## [Work request]
When you reach the line containing "NiGaCr4S8 (F-43m) by" in the entries below, repeat it and each line after it exactly until the entries end.

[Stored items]
───

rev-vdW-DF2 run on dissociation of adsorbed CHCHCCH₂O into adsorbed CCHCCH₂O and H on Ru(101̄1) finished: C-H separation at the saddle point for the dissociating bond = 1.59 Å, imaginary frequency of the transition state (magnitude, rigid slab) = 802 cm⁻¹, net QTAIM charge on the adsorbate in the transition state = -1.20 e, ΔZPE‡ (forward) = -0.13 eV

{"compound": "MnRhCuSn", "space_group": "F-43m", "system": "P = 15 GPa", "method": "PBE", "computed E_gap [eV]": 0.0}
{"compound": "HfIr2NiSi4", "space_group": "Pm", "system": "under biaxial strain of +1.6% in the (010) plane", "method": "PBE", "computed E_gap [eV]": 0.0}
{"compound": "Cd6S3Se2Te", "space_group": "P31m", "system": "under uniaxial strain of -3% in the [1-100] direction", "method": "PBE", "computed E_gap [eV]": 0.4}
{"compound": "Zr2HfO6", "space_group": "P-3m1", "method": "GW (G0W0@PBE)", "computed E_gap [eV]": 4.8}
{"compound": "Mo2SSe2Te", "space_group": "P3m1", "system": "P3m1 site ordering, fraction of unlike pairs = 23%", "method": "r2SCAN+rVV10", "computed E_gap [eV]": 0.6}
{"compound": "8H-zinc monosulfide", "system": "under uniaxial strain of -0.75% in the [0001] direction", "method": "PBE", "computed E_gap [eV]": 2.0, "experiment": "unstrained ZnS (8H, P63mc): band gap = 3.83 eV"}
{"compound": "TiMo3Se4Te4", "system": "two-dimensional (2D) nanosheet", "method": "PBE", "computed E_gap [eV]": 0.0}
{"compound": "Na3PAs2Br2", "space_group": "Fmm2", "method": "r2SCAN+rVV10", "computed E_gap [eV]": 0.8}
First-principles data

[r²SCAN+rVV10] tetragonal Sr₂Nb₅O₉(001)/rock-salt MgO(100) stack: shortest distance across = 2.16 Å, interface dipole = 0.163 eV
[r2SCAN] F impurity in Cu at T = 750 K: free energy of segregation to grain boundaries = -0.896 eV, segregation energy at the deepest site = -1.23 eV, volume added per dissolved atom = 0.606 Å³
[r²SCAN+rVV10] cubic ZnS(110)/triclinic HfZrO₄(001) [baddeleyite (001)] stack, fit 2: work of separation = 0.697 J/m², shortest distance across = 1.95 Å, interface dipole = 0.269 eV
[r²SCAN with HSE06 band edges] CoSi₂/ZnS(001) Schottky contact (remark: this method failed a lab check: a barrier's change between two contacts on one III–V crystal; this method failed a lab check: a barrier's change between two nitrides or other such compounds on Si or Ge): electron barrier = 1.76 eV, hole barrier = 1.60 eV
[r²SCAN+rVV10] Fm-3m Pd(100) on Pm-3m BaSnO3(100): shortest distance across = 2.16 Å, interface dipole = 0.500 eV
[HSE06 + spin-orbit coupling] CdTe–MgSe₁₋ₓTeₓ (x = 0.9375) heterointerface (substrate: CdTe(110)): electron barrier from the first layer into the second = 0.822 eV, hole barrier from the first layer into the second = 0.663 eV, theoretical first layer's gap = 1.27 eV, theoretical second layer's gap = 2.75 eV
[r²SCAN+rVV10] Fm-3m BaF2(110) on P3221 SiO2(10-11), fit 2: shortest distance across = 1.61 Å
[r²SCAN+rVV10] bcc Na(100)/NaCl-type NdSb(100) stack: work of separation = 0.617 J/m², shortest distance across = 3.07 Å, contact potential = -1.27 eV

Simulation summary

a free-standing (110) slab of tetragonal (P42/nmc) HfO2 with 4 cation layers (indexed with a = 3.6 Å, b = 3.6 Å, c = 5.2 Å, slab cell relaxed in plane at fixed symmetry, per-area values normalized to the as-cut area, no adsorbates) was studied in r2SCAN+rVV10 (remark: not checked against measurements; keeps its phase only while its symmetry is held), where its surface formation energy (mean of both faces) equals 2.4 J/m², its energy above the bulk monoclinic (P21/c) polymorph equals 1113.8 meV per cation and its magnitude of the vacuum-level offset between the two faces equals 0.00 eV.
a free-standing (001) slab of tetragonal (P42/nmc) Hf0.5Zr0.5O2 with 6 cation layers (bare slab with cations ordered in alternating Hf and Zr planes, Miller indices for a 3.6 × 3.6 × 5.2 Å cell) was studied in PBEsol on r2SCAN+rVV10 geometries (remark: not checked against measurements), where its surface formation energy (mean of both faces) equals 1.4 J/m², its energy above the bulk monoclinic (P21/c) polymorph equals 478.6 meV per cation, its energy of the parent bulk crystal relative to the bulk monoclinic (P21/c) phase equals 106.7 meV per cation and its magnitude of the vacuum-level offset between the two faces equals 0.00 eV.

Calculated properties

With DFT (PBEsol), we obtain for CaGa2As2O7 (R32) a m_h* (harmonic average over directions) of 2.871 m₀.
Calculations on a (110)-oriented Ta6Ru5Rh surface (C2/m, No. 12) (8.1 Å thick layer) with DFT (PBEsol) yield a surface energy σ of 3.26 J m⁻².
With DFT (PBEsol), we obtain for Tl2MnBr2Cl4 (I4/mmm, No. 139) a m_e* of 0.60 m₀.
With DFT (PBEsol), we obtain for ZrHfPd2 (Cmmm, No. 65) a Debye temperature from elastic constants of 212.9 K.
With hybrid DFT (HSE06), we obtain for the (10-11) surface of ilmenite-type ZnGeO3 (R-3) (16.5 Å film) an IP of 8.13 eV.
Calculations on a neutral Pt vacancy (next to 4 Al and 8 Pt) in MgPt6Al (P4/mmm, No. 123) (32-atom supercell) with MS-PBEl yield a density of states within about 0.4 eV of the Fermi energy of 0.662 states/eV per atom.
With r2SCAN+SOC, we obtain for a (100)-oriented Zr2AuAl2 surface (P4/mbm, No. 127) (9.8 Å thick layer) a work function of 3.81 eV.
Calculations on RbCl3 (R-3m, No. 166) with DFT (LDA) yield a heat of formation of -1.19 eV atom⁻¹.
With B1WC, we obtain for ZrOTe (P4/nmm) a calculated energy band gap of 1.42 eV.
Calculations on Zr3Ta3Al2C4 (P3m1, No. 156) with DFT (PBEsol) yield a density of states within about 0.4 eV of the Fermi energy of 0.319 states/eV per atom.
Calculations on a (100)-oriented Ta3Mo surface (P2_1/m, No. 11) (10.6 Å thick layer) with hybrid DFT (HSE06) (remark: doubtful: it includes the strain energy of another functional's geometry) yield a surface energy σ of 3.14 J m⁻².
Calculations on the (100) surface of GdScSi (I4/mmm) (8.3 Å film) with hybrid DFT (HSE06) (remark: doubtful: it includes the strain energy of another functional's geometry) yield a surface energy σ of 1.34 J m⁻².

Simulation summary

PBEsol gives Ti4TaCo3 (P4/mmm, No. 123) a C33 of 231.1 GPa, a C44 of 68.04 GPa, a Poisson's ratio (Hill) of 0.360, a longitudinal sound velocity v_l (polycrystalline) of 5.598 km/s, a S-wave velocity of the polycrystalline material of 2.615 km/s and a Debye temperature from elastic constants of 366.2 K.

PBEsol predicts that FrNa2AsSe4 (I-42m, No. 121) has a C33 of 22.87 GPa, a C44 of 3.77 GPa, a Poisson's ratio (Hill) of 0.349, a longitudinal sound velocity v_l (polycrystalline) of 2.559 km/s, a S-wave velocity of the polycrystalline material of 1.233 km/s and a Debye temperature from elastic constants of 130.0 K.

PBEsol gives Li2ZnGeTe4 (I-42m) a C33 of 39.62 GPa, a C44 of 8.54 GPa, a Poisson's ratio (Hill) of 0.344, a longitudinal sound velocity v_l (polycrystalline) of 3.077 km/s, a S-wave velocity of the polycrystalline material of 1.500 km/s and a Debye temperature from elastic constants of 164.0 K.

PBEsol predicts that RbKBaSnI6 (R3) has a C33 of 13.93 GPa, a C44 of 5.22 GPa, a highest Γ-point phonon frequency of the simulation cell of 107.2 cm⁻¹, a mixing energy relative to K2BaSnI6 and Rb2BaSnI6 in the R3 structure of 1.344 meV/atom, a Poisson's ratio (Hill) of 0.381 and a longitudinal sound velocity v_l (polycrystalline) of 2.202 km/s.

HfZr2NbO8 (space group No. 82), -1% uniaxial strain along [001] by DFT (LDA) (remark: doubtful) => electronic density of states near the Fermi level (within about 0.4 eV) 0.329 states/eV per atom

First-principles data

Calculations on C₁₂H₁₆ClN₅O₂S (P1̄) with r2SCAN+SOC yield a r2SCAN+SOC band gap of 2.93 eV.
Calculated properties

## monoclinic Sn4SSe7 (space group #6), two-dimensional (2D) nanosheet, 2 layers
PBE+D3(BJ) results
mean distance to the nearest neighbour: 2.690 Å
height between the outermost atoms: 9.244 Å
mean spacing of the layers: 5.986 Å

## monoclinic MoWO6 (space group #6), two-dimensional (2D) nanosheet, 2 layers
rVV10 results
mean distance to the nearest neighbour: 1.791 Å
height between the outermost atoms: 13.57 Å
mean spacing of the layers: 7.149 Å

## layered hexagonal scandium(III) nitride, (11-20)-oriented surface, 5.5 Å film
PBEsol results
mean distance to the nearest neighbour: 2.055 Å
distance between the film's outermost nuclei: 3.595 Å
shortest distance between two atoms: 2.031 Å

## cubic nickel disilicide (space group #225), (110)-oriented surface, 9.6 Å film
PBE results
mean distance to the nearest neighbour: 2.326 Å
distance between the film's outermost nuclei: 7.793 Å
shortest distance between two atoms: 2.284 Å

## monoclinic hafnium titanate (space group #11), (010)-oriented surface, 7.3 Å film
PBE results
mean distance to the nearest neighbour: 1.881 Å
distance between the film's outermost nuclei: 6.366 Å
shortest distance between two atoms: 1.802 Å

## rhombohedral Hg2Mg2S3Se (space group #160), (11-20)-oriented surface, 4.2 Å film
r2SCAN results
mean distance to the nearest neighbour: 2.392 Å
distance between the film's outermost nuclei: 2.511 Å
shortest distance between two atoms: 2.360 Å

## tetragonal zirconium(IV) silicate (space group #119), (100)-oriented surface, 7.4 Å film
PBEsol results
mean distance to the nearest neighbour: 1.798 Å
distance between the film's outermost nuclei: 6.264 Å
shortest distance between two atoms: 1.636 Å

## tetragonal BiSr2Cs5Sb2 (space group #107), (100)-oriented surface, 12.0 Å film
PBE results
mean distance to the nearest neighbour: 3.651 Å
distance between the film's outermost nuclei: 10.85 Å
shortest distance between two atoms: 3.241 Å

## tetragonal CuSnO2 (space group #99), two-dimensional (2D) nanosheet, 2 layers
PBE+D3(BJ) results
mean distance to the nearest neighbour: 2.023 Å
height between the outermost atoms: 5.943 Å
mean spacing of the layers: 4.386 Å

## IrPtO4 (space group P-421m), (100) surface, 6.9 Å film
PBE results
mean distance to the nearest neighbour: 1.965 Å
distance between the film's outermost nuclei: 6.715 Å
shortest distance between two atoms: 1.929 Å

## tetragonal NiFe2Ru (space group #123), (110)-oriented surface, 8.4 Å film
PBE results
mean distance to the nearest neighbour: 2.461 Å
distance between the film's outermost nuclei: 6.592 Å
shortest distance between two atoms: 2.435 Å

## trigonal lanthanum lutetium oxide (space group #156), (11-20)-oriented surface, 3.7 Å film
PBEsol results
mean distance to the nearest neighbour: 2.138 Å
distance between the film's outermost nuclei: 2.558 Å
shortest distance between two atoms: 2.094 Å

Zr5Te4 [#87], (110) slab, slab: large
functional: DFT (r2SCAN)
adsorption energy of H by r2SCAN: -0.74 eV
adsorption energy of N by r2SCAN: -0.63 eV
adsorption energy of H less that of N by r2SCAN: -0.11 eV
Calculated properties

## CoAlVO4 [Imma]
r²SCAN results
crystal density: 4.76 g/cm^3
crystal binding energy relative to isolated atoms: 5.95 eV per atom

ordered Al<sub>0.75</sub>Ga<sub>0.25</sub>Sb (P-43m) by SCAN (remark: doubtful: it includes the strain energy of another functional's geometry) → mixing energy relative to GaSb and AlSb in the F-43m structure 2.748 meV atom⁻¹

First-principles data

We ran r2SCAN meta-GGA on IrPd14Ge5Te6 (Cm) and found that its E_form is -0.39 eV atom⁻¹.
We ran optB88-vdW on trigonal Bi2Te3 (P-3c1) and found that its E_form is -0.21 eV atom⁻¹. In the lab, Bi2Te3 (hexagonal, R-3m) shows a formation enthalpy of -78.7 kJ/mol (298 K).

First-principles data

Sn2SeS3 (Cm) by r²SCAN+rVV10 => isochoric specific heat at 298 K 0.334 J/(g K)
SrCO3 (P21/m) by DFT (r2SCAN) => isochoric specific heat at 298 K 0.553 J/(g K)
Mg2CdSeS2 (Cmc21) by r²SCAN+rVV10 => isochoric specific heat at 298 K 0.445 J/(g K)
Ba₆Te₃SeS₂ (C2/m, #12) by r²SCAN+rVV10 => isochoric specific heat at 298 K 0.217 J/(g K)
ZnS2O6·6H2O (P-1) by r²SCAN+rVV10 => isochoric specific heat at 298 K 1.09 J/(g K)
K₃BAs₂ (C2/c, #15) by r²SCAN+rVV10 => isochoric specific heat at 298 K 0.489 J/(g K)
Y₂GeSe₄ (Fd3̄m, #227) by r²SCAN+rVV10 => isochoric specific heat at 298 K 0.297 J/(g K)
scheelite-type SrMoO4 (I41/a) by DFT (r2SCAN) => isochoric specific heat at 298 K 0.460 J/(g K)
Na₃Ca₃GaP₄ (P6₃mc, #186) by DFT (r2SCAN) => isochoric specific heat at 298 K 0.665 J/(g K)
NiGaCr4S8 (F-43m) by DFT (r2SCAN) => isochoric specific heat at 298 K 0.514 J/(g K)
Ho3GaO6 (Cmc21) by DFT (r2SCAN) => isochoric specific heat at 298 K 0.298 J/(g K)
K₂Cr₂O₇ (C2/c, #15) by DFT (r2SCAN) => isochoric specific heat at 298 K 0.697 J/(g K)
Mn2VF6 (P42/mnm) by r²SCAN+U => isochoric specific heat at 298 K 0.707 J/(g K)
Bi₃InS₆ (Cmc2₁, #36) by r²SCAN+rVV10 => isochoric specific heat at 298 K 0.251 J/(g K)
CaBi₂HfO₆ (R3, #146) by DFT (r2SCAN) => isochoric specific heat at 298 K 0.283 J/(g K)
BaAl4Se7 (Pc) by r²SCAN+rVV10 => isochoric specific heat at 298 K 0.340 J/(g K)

───

## [Solution to the problem]
NiGaCr4S8 (F-43m) by DFT (r2SCAN) => isochoric specific heat at 298 K 0.514 J/(g K)
Ho3GaO6 (Cmc21) by DFT (r2SCAN) => isochoric specific heat at 298 K 0.298 J/(g K)
K₂Cr₂O₇ (C2/c, #15) by DFT (r2SCAN) => isochoric specific heat at 298 K 0.697 J/(g K)
Mn2VF6 (P42/mnm) by r²SCAN+U => isochoric specific heat at 298 K 0.707 J/(g K)
Bi₃InS₆ (Cmc2₁, #36) by r²SCAN+rVV10 => isochoric specific heat at 298 K 0.251 J/(g K)
CaBi₂HfO₆ (R3, #146) by DFT (r2SCAN) => isochoric specific heat at 298 K 0.283 J/(g K)
BaAl4Se7 (Pc) by r²SCAN+rVV10 => isochoric specific heat at 298 K 0.340 J/(g K)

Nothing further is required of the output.